• What the task requires:
Look below for the line that has "According to DFT-r2SCAN, MgHg2SSe2". Set down the lines from there through the line that has "According to DFT-r2SCAN, In<sub>2</sub>NAs", exactly as written.

*** Opening of Supplied information ***

Simulation summary

At the DFT-PBEsol level, Hf2Zr2C (P-3m1) shows a density of states N(E) averaged over approximately E<sub>F</sub> ± 0.2 eV of 0.666 states/eV per atom, a Hill shear modulus of 63.11 GPa, a Hill Young's modulus E<sub>H</sub> of 161.5 GPa, a c<sub>11</sub> of 242.8 GPa, a c<sub>12</sub> of 74.40 GPa and a c<sub>13</sub> of 63.48 GPa.
According to HSE12, Ti<sub>2</sub>CdC (R3m, no. 160) has a density of states N(E) averaged over approximately E<sub>F</sub> ± 0.2 eV of 0.337 states/eV per atom and a ⟨v<sub>F</sub>⟩ of 5.135 10⁵ m/s.
According to DFT-HSE06, Y2CuAu (Fm-3m) (on the lattice of Y2CuGa) has a density of states N(E) averaged over approximately E<sub>F</sub> ± 0.2 eV of 0.429 states/eV per atom and a ⟨v<sub>F</sub>⟩ of 5.608 10⁵ m/s.
According to r2SCAN+SOC, Zn<sub>3</sub>IrTi<sub>4</sub> (P4/mmm, no. 123) (constrained to the Sc<sub>4</sub>IrZn<sub>3</sub> lattice) has a density of states N(E) averaged over approximately E<sub>F</sub> ± 0.2 eV of 0.886 states/eV per atom.
At the vdW-DF3-opt2 level, Cu<sub>3</sub>AsSe<sub>4</sub> (P-43m, no. 215) shows a density of states N(E) averaged over approximately E<sub>F</sub> ± 0.2 eV of 0.456 states/eV per atom.
At the SOGGA level, tetragonal YC<sub>2</sub> (biaxial ε<sub>∥</sub> = -1%, (001) plane) shows a density of states N(E) averaged over approximately E<sub>F</sub> ± 0.2 eV of 0.248 states/eV per atom, a ⟨v<sub>F</sub>⟩ of 9.536 10⁵ m/s, a total energy per atom referenced to zero strain of 2.625 meV atom⁻¹ and an avg. in-plane stress (+ = tension) of -3.092 GPa.
At the r2SCAN+SOC level, RhSrGeSi<sub>2</sub> (I4mm, no. 107) shows a density of states N(E) averaged over approximately E<sub>F</sub> ± 0.2 eV of 0.363 states/eV per atom.
According to DFT-r2SCAN, AlGa<sub>3</sub>N<sub>2</sub>As<sub>2</sub> (P3m1, no. 156) has a density of states N(E) averaged over approximately E<sub>F</sub> ± 0.2 eV of 0.101 states/eV per atom.
According to DFT (LDA), SnCu<sub>2</sub>AgAu<sub>2</sub> (P-4m2, no. 115) has a density of states N(E) averaged over approximately E<sub>F</sub> ± 0.2 eV of 0.368 states/eV per atom.
At the LDA (VWN) level, AuZr (P4/mmm, no. 123) (constrained to the TiAu lattice) shows a density of states N(E) averaged over approximately E<sub>F</sub> ± 0.2 eV of 0.764 states/eV per atom and a ⟨v<sub>F</sub>⟩ of 6.654 10⁵ m/s.
According to DFT-HSE06, InZrHf<sub>2</sub> (P4/mmm, no. 123) has a density of states N(E) averaged over approximately E<sub>F</sub> ± 0.2 eV of 0.629 states/eV per atom and a ⟨v<sub>F</sub>⟩ of 3.629 10⁵ m/s.
According to DFT-r2SCAN, MgHg2SSe2 (P3m1) has a density of states N(E) averaged over approximately E<sub>F</sub> ± 0.2 eV of 0.350 states/eV per atom.
At the WC level, Zr2InAl (Cmmm) shows a density of states N(E) averaged over approximately E<sub>F</sub> ± 0.2 eV of 0.719 states/eV per atom and a ⟨v<sub>F</sub>⟩ of 4.074 10⁵ m/s.
According to DFT-PBEsol, CuNiRuTa (Pmmm, no. 47) (constrained to the TaRuPtCu lattice) has a density of states N(E) averaged over approximately E<sub>F</sub> ± 0.2 eV of 0.250 states/eV per atom, a largest atomic spin magnetic moment of 0.000 μB, an isotropically averaged Drude plasma energy of 2.655 eV and a bulk resistivity × MFP, directional mean of 36.30 10⁻¹⁶ Ω m².
According to optB88-vdW, BiZnTi (I4/mmm, no. 139) has a density of states N(E) averaged over approximately E<sub>F</sub> ± 0.2 eV of 0.659 states/eV per atom.
According to DFT-r2SCAN, In<sub>2</sub>NAs (P-4m2, no. 115) ((001) biaxial strain, ε<sub>∥</sub> = -2.4%, ε<sub>⊥</sub> = 0) has a density of states N(E) averaged over approximately E<sub>F</sub> ± 0.2 eV of 0.171 states/eV per atom, a ⟨v<sub>F</sub>⟩ of 2.999 10⁵ m/s, a total energy per atom referenced to zero strain of 15.59 meV atom⁻¹ and an avg. in-plane stress (+ = tension) of -5.106 GPa.
According to MS0, Ir2CoNi (C2/m) has a density of states N(E) averaged over approximately E<sub>F</sub> ± 0.2 eV of 0.957 states/eV per atom, a ⟨v<sub>F</sub>⟩ of 3.766 10⁵ m/s, a spin polarisation in the vicinity of the Fermi level of 6.04 % and a largest atomic spin magnetic moment of 1.733 μB.
At the DFT-PBEsol level, AuNb<sub>2</sub> (P4/nmm, no. 129) shows a density of states N(E) averaged over approximately E<sub>F</sub> ± 0.2 eV of 0.835 states/eV per atom, an isotropically averaged Drude plasma energy of 4.680 eV, a bare in-plane plasma frequency ω<sub>p</sub>,ab of 4.642 eV, a ħω_p,c of 4.755 eV, a bulk resistivity × MFP, directional mean of 10.27 10⁻¹⁶ Ω m² and an in-plane ρλ product of 9.922 10⁻¹⁶ Ω m².
According to DFT-PBEsol, Mn<sub>8</sub>Co (I4/mmm, no. 139) (constrained to the CoNi<sub>8</sub> lattice) has a density of states N(E) averaged over approximately E<sub>F</sub> ± 0.2 eV of 1.554 states/eV per atom, a spin polarisation in the vicinity of the Fermi level of 2.09 % and a largest atomic spin magnetic moment of 0.359 μB.
According to optB86b-vdW, Hf3V2CN4 (P3m1) (on the lattice of Nb3V2CN4) has a density of states N(E) averaged over approximately E<sub>F</sub> ± 0.2 eV of 0.647 states/eV per atom and a spin polarisation in the vicinity of the Fermi level of -6.69 %.
According to DFT-PBEsol, La<sub>2</sub>OCl (R-3m, no. 166) has a density of states N(E) averaged over approximately E<sub>F</sub> ± 0.2 eV of 0.596 states/eV per atom, a ⟨v<sub>F</sub>⟩ of 4.865 10⁵ m/s, a Hill shear modulus of 42.14 GPa, a Hill Young's modulus E<sub>H</sub> of 108.7 GPa, a c<sub>11</sub> of 138.3 GPa and a c<sub>12</sub> of 53.62 GPa.
According to DFT-HSE06, GdSnC (P4/nmm) (on the lattice of GdSnO) has a density of states N(E) averaged over approximately E<sub>F</sub> ± 0.2 eV of 0.504 states/eV per atom and a largest atomic spin magnetic moment of 6.950 μB.
According to HSE03, SrCaN4 (C2) (+2% uniaxial strain along [010]) has a density of states N(E) averaged over approximately E<sub>F</sub> ± 0.2 eV of 0.406 states/eV per atom, a total energy per atom referenced to zero strain of 0.972 meV atom⁻¹ and a σ (uniaxial, tension positive) of 1.099 GPa.
According to DFT-PBEsol, Al2BiSbTe4 (P2/m, no. 10) (at 1 GPa) has a density of states N(E) averaged over approximately E<sub>F</sub> ± 0.2 eV of 0.449 states/eV per atom.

*** Close of Supplied information ***

• Result:
According to DFT-r2SCAN, MgHg2SSe2 (P3m1) has a density of states N(E) averaged over approximately E<sub>F</sub> ± 0.2 eV of 0.350 states/eV per atom.
At the WC level, Zr2InAl (Cmmm) shows a density of states N(E) averaged over approximately E<sub>F</sub> ± 0.2 eV of 0.719 states/eV per atom and a ⟨v<sub>F</sub>⟩ of 4.074 10⁵ m/s.
According to DFT-PBEsol, CuNiRuTa (Pmmm, no. 47) (constrained to the TaRuPtCu lattice) has a density of states N(E) averaged over approximately E<sub>F</sub> ± 0.2 eV of 0.250 states/eV per atom, a largest atomic spin magnetic moment of 0.000 μB, an isotropically averaged Drude plasma energy of 2.655 eV and a bulk resistivity × MFP, directional mean of 36.30 10⁻¹⁶ Ω m².
According to optB88-vdW, BiZnTi (I4/mmm, no. 139) has a density of states N(E) averaged over approximately E<sub>F</sub> ± 0.2 eV of 0.659 states/eV per atom.
According to DFT-r2SCAN, In<sub>2</sub>NAs (P-4m2, no. 115) ((001) biaxial strain, ε<sub>∥</sub> = -2.4%, ε<sub>⊥</sub> = 0) has a density of states N(E) averaged over approximately E<sub>F</sub> ± 0.2 eV of 0.171 states/eV per atom, a ⟨v<sub>F</sub>⟩ of 2.999 10⁵ m/s, a total energy per atom referenced to zero strain of 15.59 meV atom⁻¹ and an avg. in-plane stress (+ = tension) of -5.106 GPa.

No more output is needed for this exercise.